## WHAT NEEDS TO BE DONE
Copy the lines exactly as they appear, starting with the first line of the records and ending with the line that contains "the reaction MoH2(Cp)*".

## EXERCISE INPUT
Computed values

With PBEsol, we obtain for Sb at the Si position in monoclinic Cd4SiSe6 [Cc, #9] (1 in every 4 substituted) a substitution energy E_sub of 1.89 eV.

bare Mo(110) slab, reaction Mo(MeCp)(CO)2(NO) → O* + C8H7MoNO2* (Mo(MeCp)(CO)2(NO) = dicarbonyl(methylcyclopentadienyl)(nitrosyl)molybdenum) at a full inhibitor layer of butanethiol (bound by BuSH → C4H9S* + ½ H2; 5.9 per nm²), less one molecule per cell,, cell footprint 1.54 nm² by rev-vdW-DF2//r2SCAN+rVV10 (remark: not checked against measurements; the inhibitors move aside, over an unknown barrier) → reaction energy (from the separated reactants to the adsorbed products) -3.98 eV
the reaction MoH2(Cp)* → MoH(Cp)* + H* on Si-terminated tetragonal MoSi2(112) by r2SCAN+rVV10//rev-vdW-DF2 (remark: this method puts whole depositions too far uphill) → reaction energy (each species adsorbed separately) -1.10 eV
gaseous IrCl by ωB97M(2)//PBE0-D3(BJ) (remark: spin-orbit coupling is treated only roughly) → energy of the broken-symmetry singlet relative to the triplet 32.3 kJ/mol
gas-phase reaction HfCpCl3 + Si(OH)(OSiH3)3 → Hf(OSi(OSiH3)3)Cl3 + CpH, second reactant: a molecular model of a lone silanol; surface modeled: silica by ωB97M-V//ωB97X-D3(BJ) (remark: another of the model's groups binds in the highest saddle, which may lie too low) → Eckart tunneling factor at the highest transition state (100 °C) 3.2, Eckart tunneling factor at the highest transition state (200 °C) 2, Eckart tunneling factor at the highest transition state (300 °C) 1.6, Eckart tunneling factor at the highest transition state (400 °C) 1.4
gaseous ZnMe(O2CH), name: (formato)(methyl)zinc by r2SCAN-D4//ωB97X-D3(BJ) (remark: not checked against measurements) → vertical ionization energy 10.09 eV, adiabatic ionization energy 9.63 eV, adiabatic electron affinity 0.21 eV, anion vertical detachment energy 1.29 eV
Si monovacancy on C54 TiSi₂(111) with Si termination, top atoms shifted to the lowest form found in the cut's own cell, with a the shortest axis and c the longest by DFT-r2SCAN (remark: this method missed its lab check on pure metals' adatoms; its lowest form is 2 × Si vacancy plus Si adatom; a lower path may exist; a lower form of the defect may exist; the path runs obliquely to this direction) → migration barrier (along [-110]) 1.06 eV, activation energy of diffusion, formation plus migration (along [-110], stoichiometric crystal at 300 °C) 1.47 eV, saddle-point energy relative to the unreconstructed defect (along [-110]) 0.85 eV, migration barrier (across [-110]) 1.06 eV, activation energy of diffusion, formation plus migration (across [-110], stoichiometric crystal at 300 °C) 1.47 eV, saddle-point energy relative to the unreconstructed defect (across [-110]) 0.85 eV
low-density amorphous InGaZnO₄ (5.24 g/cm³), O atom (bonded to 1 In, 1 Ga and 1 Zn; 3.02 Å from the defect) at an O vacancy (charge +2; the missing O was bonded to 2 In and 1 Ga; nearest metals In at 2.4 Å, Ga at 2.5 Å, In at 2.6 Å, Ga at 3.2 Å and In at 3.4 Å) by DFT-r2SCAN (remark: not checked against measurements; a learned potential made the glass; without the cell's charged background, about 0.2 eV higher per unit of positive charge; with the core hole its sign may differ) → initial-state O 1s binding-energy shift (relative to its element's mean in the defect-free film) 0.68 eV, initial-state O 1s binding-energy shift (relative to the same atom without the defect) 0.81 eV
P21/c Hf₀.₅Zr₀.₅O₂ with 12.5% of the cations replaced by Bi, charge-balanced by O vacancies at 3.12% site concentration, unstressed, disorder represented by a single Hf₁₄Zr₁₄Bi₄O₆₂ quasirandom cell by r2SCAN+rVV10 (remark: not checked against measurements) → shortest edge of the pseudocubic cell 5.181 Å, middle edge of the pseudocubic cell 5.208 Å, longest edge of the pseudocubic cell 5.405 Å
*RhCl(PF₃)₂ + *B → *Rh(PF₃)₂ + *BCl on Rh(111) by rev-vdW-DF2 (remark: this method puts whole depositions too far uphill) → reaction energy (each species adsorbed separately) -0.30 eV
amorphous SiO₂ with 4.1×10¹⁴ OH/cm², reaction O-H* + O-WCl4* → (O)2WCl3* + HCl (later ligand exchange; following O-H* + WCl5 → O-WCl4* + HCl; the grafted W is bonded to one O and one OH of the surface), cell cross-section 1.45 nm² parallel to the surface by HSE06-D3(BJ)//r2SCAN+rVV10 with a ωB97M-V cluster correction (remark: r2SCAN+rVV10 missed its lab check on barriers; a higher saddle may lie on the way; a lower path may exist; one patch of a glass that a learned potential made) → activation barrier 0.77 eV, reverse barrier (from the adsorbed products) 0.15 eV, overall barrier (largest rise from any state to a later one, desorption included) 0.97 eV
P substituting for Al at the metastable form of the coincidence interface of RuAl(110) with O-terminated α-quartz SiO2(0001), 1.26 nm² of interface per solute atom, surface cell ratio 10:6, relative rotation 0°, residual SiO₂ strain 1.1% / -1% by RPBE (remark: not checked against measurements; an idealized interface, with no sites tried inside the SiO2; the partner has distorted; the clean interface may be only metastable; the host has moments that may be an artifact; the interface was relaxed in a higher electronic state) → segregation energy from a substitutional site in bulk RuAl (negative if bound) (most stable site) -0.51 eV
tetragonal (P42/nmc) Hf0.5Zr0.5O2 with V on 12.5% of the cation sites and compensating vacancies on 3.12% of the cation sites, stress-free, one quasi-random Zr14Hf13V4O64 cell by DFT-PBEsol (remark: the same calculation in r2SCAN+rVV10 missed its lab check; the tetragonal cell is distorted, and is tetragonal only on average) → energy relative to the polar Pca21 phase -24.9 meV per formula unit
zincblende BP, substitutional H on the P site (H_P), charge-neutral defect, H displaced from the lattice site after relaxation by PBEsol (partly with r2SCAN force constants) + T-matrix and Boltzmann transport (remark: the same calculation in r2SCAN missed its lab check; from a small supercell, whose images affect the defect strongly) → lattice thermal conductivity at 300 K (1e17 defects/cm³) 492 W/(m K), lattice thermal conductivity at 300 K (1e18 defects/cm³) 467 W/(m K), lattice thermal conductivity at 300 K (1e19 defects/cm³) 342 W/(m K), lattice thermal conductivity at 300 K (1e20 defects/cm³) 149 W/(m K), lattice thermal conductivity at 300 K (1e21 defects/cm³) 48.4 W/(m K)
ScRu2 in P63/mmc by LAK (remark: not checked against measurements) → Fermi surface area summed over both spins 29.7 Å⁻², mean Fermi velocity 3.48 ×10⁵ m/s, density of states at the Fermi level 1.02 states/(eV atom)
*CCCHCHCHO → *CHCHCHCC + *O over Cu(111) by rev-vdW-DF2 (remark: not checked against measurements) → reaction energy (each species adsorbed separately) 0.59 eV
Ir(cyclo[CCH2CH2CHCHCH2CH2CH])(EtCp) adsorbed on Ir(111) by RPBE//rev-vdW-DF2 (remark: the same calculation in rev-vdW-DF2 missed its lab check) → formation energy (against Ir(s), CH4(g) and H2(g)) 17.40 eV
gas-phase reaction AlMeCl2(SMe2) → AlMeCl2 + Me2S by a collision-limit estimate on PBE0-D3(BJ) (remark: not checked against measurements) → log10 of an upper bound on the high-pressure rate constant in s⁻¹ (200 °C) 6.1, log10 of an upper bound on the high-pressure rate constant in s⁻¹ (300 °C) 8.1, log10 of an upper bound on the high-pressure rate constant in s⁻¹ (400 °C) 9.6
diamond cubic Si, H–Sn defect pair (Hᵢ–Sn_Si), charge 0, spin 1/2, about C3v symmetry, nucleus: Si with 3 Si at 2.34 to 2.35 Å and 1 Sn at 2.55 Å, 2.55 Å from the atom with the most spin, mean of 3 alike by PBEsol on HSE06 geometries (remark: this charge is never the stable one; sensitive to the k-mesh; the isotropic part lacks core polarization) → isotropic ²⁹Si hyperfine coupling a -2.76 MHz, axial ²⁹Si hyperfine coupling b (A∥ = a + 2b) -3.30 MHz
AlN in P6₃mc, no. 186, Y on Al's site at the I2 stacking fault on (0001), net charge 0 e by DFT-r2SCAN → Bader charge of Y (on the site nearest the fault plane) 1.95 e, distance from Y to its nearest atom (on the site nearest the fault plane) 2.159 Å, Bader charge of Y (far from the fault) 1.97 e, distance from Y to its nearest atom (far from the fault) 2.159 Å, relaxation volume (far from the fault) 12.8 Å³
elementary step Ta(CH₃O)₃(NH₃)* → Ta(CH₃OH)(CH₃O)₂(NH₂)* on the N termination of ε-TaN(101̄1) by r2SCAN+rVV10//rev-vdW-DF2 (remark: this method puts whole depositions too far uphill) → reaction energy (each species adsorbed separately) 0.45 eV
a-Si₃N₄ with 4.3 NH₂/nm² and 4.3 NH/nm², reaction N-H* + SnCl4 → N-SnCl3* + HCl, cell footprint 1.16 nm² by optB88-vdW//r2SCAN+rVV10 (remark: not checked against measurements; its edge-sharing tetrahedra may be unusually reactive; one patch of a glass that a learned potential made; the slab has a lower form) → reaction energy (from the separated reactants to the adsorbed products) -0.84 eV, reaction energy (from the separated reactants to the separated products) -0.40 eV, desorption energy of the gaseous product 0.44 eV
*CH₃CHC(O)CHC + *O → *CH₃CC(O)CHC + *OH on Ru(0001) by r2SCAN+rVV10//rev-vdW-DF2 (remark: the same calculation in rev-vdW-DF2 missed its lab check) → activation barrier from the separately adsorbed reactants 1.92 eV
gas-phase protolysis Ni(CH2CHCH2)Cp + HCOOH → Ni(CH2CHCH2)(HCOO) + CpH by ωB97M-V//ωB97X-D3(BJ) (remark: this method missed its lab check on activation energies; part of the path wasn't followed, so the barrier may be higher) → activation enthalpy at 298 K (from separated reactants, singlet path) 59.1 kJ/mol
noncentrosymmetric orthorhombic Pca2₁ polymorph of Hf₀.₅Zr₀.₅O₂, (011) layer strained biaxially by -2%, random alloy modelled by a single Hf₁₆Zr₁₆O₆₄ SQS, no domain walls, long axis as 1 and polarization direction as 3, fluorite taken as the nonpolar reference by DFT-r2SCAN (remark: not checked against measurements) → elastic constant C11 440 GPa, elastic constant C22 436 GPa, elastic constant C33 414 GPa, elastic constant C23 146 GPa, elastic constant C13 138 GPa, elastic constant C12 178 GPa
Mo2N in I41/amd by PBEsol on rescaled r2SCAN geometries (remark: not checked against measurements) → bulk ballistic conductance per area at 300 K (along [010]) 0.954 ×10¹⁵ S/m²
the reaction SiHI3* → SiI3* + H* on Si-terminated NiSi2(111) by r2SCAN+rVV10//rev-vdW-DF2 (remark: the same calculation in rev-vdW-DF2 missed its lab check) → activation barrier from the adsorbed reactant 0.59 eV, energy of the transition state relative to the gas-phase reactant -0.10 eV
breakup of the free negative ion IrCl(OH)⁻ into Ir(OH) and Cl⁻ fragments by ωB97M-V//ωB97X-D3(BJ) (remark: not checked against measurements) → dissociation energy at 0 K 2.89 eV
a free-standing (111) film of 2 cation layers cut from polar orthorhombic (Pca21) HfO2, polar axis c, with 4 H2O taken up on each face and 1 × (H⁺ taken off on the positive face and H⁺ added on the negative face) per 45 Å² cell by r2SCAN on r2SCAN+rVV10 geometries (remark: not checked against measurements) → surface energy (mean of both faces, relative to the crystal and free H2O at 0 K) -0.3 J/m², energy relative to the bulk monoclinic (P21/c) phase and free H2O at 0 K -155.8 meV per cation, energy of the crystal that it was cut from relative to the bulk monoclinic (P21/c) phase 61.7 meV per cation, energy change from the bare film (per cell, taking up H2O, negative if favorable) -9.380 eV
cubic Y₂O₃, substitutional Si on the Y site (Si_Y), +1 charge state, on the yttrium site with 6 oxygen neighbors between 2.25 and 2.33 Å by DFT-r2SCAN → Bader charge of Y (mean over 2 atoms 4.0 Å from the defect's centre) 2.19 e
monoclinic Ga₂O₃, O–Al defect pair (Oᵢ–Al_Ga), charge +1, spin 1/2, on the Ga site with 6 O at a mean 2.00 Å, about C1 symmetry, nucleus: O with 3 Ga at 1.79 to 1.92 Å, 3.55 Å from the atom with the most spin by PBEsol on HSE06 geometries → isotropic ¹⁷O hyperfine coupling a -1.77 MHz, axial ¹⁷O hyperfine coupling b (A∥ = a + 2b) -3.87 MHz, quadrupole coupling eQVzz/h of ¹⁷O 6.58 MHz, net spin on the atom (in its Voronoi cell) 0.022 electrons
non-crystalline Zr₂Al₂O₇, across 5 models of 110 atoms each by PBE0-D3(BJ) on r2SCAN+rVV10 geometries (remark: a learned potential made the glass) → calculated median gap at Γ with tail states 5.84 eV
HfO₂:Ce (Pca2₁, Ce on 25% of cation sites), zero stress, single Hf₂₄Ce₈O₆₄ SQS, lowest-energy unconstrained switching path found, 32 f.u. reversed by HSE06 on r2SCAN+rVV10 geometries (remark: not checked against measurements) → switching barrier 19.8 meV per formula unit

## EXERCISE RESPONSE
Computed values

With PBEsol, we obtain for Sb at the Si position in monoclinic Cd4SiSe6 [Cc, #9] (1 in every 4 substituted) a substitution energy E_sub of 1.89 eV.

bare Mo(110) slab, reaction Mo(MeCp)(CO)2(NO) → O* + C8H7MoNO2* (Mo(MeCp)(CO)2(NO) = dicarbonyl(methylcyclopentadienyl)(nitrosyl)molybdenum) at a full inhibitor layer of butanethiol (bound by BuSH → C4H9S* + ½ H2; 5.9 per nm²), less one molecule per cell,, cell footprint 1.54 nm² by rev-vdW-DF2//r2SCAN+rVV10 (remark: not checked against measurements; the inhibitors move aside, over an unknown barrier) → reaction energy (from the separated reactants to the adsorbed products) -3.98 eV
the reaction MoH2(Cp)* → MoH(Cp)* + H* on Si-terminated tetragonal MoSi2(112) by r2SCAN+rVV10//rev-vdW-DF2 (remark: this method puts whole depositions too far uphill) → reaction energy (each species adsorbed separately) -1.10 eV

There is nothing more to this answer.